WHAT YOU ARE ASKED TO DO: Every line containing the string "orbit" should be returned from the records.

─── PROVIDED RECORDS

* Na2InGaGe4N8 in P-4: DFT-HSE06 theoretical band gap 2.76 eV
* Mg2Pt3O6(OH)4 in R-3: DFT-HSE06 theoretical band gap 3.47 eV
* ZnBeSi2N4 in I-4: DFT-r2SCAN theoretical band gap 4.04 eV
* Sr3BiCuTi3O12 in Cc: DFT-r2SCAN theoretical band gap 1.10 eV
* Y2O2Se (yttrium oxyselenide) in P-3m1: DD-r2SCANH with spin-orbit coupling theoretical band gap 3.66 eV
* BeZn2Si3As6 in Fdd2: DFT-r2SCAN theoretical band gap 1.35 eV
* Sc6Ti6ON10 in C2/m: DFT-r2SCAN theoretical band gap 0.00 eV
* KGdHfO4 in Pnma: DFT-HSE06 theoretical band gap 5.63 eV
* Y7MoSi8O28 in P1: HSEsol theoretical band gap 3.92 eV
* PbCu2TiS4 in P3121: DFT-HSE06 theoretical band gap 2.30 eV
* SrPdO3 in Pnma: DFT-HSE06 theoretical band gap 1.29 eV
* Cd3Si2Se6 in P-31c: r2SCAN+rVV10 theoretical band gap 1.14 eV
* ordered In0.75Ga0.25N in Cm: DFT-HSE06 theoretical band gap 1.04 eV
* Ni12In6TaTe12 in P21: DFT-HSE06 theoretical band gap 0.00 eV
* Tm2YSiO5N in Cmc21: DD-RSH-CAM (remark: 4f levels left out) theoretical band gap 6.11 eV
* Li4Sr3CaGa3AlN8 in P-1: DD-RSH-CAM with spin-orbit coupling theoretical band gap 3.77 eV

──────

ANSWER SECTION:
* Y2O2Se (yttrium oxyselenide) in P-3m1: DD-r2SCANH with spin-orbit coupling theoretical band gap 3.66 eV
* Li4Sr3CaGa3AlN8 in P-1: DD-RSH-CAM with spin-orbit coupling theoretical band gap 3.77 eV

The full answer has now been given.